From the material below, return every line that includes "held".

++++++

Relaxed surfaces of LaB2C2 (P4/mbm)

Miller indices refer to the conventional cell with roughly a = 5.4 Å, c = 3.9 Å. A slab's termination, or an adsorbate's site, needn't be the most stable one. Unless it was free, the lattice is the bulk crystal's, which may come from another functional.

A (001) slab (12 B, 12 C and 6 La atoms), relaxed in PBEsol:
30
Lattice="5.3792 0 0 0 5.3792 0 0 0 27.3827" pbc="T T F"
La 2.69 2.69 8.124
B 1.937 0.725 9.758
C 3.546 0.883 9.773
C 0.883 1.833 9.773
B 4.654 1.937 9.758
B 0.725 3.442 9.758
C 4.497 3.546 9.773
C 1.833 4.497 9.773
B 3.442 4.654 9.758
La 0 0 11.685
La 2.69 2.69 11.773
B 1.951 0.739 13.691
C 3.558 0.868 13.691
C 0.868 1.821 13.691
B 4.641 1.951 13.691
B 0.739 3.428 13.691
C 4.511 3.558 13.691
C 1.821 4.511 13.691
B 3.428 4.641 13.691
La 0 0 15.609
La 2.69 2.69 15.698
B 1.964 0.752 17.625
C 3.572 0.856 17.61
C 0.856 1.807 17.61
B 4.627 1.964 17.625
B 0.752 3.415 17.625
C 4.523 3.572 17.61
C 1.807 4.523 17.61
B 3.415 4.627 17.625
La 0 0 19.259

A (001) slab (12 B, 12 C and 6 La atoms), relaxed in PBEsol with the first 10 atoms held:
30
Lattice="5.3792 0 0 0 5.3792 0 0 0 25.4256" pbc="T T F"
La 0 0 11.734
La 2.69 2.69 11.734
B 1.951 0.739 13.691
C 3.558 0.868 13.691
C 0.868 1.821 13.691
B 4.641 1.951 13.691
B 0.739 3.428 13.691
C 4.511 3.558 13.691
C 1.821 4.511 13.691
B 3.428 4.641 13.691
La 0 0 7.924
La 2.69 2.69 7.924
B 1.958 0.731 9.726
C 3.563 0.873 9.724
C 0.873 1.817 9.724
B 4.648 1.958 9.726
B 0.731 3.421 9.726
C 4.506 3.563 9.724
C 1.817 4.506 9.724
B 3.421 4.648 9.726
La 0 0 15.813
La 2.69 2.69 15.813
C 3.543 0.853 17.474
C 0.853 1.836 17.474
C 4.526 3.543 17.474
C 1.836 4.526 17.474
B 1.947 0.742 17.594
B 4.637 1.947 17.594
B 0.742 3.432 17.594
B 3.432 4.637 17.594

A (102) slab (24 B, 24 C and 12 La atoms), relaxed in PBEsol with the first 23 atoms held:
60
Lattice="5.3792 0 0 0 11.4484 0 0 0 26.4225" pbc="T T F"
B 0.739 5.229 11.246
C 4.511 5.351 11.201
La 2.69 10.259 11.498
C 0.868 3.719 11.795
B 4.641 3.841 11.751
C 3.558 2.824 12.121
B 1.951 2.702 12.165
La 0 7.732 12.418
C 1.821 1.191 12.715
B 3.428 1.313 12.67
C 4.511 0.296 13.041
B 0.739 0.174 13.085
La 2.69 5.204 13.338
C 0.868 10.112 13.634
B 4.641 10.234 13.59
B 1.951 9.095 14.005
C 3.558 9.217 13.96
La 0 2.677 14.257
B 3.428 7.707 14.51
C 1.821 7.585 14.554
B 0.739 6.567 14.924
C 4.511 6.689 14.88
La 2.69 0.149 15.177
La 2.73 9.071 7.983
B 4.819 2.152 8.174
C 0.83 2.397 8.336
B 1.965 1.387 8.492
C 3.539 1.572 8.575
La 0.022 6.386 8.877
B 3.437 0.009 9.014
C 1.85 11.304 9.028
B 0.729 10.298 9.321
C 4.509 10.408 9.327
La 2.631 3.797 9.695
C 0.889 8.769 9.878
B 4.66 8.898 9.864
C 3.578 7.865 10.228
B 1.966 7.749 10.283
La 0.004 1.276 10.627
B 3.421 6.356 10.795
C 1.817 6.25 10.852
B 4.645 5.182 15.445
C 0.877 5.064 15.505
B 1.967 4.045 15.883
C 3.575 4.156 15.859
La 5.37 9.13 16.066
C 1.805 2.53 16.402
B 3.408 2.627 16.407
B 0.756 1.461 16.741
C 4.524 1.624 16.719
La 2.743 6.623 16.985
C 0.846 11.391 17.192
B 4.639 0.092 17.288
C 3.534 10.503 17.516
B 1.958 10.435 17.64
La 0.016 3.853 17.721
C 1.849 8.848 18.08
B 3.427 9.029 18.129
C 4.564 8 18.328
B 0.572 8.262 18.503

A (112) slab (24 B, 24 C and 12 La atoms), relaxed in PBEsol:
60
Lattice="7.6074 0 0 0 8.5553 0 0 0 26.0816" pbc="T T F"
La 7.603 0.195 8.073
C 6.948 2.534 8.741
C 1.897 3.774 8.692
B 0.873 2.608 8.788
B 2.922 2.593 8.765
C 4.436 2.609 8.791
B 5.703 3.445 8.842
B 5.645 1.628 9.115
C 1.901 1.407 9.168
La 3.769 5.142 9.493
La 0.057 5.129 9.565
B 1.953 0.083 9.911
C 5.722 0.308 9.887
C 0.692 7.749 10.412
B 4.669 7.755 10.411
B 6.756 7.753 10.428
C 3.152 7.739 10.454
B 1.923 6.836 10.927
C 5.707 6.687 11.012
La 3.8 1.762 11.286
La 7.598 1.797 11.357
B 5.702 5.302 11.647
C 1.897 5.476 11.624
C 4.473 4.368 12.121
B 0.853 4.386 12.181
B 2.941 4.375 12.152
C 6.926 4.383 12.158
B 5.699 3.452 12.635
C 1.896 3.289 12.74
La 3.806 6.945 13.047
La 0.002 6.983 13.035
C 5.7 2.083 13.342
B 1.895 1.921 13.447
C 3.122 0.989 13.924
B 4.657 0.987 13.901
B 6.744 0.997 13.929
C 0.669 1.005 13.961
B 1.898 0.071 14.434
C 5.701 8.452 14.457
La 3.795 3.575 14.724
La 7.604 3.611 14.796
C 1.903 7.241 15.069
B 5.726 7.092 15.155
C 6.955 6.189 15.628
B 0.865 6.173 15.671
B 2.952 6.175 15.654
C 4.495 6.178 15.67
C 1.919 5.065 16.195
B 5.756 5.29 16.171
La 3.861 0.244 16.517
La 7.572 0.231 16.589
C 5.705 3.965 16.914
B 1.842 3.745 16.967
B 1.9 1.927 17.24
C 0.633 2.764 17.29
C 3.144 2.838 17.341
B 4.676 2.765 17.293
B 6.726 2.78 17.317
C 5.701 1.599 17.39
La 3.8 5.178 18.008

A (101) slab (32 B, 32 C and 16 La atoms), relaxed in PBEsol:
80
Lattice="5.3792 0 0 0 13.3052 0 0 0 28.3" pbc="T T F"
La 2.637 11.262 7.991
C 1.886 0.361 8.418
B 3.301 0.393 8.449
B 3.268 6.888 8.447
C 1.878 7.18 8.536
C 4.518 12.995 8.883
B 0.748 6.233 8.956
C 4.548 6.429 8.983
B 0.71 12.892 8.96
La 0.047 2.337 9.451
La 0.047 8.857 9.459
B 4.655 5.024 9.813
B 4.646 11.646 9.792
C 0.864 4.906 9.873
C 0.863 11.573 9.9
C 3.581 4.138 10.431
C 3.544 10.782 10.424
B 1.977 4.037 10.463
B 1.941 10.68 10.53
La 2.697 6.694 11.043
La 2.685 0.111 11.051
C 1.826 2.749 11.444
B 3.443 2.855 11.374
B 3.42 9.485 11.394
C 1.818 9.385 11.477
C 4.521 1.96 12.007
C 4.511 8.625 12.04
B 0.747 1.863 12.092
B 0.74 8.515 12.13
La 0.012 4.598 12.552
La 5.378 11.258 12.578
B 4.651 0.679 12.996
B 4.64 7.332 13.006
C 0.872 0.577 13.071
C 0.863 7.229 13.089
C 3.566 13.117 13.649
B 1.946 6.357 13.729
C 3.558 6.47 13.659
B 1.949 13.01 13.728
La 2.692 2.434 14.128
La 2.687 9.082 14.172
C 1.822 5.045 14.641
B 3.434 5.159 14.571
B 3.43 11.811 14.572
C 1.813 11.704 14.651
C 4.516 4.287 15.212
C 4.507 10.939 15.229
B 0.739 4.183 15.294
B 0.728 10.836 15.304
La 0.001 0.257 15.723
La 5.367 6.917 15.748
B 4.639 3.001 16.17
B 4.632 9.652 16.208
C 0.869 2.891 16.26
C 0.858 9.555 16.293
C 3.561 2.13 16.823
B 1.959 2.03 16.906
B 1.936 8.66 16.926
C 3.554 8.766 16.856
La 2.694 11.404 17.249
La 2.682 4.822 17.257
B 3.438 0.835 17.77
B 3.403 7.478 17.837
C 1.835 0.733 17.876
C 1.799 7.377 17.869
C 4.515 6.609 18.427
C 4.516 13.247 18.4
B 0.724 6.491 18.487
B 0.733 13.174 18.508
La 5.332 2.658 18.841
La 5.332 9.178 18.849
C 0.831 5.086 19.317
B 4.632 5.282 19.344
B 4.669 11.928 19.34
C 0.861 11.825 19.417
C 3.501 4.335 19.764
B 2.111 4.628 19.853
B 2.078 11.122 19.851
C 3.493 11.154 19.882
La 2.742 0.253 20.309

++++++

Response to the task
A (001) slab (12 B, 12 C and 6 La atoms), relaxed in PBEsol with the first 10 atoms held:
A (102) slab (24 B, 24 C and 12 La atoms), relaxed in PBEsol with the first 23 atoms held:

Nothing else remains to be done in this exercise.